» EXERCISE DESCRIPTION:
In how many lines of the entries below does "highest" appear? Give only the number.

[Stored items]
--- START ---
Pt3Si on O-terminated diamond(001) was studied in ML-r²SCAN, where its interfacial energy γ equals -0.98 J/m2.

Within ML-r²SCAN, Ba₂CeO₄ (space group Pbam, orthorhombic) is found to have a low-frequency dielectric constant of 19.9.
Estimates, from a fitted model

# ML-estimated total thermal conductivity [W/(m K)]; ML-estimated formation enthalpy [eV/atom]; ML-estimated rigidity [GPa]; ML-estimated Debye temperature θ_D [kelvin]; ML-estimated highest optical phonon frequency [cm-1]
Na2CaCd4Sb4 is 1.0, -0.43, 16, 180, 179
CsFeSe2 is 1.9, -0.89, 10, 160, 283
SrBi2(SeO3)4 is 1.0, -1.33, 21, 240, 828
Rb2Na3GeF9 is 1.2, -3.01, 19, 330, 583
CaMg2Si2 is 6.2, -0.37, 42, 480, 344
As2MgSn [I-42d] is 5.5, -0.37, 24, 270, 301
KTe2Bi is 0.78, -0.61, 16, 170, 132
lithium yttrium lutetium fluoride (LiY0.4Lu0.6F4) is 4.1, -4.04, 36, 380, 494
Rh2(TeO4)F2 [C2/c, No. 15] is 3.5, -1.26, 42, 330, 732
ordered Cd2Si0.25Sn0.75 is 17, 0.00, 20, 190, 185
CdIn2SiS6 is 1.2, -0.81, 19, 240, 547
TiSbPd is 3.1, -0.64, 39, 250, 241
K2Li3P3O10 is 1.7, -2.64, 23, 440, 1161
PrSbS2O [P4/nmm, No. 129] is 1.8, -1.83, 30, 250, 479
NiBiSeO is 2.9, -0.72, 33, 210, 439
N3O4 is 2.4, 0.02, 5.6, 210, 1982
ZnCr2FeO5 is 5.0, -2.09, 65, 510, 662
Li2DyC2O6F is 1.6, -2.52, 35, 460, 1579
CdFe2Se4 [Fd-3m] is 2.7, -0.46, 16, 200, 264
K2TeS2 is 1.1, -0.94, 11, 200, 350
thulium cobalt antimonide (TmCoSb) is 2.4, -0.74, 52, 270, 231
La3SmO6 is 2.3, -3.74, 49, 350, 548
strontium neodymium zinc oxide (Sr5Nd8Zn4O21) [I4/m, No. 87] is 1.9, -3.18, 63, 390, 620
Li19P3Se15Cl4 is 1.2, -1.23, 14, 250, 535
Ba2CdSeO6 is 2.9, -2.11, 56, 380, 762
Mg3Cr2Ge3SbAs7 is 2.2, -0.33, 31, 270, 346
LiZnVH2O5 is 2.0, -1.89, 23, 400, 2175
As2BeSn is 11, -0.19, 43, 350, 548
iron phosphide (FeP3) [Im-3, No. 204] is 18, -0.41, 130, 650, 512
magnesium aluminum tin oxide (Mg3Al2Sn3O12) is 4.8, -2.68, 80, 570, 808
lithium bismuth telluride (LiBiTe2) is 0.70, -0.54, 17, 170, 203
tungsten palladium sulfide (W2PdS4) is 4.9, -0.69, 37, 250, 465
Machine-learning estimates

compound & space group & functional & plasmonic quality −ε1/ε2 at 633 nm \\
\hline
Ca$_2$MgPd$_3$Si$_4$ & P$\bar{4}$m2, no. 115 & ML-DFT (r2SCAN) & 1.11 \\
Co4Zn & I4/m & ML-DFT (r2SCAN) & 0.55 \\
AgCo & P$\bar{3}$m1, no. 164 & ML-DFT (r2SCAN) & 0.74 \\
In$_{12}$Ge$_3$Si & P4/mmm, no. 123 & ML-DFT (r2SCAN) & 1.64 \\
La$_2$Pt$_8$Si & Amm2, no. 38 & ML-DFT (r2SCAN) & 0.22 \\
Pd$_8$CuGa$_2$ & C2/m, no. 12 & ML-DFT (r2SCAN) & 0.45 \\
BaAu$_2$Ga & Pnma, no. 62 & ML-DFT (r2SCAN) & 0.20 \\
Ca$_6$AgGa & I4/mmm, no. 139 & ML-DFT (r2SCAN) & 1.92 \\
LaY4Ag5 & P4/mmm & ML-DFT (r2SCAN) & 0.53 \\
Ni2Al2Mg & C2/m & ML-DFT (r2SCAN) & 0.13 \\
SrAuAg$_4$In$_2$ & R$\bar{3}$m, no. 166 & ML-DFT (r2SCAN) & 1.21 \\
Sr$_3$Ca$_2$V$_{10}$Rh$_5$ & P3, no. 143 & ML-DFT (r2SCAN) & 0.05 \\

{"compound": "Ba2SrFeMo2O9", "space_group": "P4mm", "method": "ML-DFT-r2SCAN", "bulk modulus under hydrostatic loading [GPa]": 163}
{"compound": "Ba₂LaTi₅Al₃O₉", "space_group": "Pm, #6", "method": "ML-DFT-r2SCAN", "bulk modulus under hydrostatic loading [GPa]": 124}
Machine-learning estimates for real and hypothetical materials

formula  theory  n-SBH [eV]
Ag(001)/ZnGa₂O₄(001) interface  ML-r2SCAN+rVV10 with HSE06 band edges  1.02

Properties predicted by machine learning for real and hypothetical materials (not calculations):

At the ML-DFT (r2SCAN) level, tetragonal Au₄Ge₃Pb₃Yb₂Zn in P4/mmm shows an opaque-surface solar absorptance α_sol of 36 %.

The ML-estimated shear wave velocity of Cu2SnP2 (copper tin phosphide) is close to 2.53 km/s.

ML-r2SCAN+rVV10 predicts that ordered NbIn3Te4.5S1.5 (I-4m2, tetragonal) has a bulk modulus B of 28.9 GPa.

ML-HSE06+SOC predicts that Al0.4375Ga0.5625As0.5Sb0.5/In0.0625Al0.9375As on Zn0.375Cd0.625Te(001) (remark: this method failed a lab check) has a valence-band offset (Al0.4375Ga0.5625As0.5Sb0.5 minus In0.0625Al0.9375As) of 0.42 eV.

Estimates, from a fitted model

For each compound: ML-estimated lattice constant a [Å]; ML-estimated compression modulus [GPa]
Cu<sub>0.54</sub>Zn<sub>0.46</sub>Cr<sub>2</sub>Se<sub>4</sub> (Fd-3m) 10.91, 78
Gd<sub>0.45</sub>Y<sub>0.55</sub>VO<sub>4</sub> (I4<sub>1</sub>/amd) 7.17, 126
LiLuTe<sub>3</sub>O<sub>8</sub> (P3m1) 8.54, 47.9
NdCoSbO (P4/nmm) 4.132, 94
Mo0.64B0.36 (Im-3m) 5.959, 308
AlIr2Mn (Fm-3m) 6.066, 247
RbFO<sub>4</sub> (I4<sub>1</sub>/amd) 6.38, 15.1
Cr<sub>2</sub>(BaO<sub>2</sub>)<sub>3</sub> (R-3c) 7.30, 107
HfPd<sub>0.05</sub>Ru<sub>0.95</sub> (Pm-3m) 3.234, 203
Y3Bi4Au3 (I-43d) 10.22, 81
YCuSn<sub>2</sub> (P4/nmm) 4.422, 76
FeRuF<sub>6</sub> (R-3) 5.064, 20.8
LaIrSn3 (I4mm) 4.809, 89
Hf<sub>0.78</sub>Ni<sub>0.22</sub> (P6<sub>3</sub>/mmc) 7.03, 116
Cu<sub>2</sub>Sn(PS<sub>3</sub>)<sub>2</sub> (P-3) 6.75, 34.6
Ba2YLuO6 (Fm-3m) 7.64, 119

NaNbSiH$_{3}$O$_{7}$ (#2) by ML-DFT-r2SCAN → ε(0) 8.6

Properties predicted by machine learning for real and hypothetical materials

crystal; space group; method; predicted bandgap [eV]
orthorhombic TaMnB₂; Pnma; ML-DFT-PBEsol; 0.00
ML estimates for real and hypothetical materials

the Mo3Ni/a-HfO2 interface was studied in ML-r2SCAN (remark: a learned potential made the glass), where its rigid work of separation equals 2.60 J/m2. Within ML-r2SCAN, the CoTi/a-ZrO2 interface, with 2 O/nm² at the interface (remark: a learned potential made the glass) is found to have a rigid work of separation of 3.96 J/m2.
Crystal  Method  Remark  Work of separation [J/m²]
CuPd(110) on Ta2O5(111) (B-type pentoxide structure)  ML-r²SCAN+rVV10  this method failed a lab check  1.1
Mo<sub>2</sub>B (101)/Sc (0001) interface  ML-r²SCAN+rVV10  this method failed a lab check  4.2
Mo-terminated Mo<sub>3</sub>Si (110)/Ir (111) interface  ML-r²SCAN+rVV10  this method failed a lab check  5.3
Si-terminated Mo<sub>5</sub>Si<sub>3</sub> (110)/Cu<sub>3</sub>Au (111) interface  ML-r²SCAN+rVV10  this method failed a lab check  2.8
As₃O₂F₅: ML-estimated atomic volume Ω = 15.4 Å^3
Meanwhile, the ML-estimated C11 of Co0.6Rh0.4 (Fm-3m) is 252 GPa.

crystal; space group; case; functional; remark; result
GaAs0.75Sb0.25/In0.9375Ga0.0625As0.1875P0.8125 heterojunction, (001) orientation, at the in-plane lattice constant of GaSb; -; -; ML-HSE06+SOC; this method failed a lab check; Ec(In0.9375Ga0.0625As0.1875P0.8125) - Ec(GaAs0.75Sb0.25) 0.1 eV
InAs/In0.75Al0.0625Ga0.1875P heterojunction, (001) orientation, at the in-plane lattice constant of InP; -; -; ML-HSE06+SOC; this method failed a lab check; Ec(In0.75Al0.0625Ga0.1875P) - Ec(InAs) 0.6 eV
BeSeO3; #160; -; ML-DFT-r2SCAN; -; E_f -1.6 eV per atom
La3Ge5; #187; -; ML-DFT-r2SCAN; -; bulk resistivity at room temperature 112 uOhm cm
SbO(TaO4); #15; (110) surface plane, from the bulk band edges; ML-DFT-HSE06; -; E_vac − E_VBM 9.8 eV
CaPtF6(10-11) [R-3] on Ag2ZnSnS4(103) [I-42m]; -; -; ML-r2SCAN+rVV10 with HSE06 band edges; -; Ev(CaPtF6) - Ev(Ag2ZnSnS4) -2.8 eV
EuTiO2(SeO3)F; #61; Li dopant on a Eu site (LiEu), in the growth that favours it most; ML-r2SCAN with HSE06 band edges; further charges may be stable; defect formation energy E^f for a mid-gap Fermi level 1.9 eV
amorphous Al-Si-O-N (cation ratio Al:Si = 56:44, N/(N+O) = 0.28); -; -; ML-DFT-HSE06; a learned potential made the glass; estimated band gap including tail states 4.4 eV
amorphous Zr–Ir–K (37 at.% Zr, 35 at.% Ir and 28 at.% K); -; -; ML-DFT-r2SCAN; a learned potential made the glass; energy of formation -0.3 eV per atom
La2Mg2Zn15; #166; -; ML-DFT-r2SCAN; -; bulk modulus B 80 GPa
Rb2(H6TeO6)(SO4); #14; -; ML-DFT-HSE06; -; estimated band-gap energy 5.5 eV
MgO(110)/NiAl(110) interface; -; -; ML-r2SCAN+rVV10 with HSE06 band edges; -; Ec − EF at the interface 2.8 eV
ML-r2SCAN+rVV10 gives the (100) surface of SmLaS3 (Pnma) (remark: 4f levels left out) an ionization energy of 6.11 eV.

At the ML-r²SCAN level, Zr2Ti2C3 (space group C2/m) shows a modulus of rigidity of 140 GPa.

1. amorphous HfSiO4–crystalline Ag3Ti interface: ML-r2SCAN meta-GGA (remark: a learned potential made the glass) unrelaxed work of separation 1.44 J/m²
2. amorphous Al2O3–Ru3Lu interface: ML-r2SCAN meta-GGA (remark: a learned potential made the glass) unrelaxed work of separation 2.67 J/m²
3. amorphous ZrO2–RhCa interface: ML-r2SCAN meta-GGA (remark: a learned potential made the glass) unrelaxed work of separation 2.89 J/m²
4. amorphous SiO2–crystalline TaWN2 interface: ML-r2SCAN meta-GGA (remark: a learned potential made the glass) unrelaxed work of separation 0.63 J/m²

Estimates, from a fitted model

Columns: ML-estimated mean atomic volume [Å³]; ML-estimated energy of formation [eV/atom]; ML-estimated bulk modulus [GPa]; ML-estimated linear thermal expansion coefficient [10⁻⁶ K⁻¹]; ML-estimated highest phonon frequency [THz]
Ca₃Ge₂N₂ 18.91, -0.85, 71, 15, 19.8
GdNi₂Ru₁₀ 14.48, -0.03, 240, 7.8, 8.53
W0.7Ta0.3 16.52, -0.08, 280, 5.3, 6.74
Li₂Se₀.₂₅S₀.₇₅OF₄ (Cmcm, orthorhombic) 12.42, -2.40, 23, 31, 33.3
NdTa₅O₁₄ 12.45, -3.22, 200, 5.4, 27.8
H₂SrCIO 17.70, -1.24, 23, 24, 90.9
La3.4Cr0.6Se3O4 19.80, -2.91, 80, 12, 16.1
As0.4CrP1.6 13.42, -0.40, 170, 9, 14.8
--- END ---
» OUTPUT FOR THIS EXERCISE:
2